> [WHAT YOU ARE ASKED TO DO]:
With the material below, print exactly the lines between the line holding "10. SnPt₆Y (P4/mmm): r2SCAN" and the line holding "12. Ag5Se2F2 (C2/m): r2SCAN", inclusive. Add nothing else.
START SUPPLIED INFORMATION
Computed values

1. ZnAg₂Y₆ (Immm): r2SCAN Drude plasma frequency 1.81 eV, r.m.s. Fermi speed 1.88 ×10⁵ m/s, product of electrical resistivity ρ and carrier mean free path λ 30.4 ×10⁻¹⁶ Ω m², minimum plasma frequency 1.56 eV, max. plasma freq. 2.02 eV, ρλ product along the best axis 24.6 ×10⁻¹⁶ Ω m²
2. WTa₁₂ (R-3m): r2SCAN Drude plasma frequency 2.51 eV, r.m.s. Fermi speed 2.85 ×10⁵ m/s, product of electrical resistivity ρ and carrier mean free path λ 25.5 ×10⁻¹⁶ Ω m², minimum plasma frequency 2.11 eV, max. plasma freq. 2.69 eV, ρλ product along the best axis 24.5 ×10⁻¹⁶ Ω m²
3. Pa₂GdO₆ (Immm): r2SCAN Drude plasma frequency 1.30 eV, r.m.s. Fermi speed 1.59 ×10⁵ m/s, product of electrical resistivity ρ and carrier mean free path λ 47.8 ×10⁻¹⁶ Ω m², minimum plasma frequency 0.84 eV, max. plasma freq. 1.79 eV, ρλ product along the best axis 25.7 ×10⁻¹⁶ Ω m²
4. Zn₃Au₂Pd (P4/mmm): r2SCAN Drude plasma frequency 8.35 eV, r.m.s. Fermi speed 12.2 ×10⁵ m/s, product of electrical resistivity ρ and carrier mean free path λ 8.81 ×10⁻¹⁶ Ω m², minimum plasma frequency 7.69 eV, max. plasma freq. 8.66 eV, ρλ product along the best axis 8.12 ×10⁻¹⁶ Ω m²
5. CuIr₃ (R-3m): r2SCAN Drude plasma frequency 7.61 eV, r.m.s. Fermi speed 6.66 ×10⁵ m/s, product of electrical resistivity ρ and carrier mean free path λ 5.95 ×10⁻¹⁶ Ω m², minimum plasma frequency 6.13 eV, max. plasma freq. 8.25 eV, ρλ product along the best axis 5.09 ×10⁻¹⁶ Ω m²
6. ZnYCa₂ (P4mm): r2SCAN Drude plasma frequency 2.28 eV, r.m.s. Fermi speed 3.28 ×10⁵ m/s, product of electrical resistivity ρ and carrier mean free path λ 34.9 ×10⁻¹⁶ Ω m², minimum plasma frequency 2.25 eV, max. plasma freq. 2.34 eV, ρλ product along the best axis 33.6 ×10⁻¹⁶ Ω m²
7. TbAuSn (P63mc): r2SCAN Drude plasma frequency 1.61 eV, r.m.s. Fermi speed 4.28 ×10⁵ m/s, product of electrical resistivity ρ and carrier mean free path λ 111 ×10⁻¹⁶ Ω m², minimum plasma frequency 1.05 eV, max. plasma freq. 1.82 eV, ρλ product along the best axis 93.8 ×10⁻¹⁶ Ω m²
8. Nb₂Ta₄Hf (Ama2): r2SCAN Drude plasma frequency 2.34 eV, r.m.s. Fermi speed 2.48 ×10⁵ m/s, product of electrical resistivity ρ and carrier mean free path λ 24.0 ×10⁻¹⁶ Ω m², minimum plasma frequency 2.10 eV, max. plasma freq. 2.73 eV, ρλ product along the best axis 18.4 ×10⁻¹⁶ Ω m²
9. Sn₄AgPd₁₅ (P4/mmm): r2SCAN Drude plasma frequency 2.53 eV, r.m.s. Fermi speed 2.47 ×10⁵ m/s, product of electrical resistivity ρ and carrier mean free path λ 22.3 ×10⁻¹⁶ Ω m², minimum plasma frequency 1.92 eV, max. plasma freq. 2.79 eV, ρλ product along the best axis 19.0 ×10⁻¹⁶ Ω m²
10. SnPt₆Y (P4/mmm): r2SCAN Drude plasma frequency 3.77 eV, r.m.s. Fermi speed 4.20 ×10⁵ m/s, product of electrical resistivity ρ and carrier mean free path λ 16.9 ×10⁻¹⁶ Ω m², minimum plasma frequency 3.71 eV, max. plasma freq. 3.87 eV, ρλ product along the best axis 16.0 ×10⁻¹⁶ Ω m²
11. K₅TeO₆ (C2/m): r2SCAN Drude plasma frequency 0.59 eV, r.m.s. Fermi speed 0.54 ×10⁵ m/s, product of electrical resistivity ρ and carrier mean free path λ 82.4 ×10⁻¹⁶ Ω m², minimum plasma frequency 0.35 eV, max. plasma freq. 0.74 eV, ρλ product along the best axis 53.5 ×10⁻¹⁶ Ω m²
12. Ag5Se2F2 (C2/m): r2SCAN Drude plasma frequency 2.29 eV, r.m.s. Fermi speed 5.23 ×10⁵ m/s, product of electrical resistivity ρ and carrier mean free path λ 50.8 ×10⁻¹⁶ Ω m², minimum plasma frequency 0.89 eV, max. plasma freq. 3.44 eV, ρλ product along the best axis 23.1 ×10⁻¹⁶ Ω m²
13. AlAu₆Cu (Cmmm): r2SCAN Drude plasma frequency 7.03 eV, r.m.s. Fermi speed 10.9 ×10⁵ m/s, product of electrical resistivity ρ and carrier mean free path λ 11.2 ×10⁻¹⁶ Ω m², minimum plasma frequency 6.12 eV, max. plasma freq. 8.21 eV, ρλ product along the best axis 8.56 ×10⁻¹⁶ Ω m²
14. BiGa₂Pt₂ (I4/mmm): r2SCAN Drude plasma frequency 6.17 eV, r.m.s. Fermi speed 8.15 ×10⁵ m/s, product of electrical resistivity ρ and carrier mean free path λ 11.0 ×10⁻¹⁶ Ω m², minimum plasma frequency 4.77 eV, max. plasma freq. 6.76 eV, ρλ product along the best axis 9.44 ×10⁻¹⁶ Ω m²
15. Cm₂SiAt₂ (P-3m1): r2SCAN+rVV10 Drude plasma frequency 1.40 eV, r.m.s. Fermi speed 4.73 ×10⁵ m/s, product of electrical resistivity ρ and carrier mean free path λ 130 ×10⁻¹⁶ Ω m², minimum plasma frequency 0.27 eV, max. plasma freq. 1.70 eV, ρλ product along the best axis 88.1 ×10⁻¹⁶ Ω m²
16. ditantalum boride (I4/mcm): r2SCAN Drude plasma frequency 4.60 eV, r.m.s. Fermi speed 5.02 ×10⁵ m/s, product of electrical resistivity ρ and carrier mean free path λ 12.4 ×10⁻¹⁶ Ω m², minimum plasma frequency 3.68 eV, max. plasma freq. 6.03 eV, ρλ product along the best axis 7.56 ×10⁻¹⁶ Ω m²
END SUPPLIED INFORMATION
> [TASK SOLUTION]:
10. SnPt₆Y (P4/mmm): r2SCAN Drude plasma frequency 3.77 eV, r.m.s. Fermi speed 4.20 ×10⁵ m/s, product of electrical resistivity ρ and carrier mean free path λ 16.9 ×10⁻¹⁶ Ω m², minimum plasma frequency 3.71 eV, max. plasma freq. 3.87 eV, ρλ product along the best axis 16.0 ×10⁻¹⁶ Ω m²
11. K₅TeO₆ (C2/m): r2SCAN Drude plasma frequency 0.59 eV, r.m.s. Fermi speed 0.54 ×10⁵ m/s, product of electrical resistivity ρ and carrier mean free path λ 82.4 ×10⁻¹⁶ Ω m², minimum plasma frequency 0.35 eV, max. plasma freq. 0.74 eV, ρλ product along the best axis 53.5 ×10⁻¹⁶ Ω m²
12. Ag5Se2F2 (C2/m): r2SCAN Drude plasma frequency 2.29 eV, r.m.s. Fermi speed 5.23 ×10⁵ m/s, product of electrical resistivity ρ and carrier mean free path λ 50.8 ×10⁻¹⁶ Ω m², minimum plasma frequency 0.89 eV, max. plasma freq. 3.44 eV, ρλ product along the best axis 23.1 ×10⁻¹⁶ Ω m²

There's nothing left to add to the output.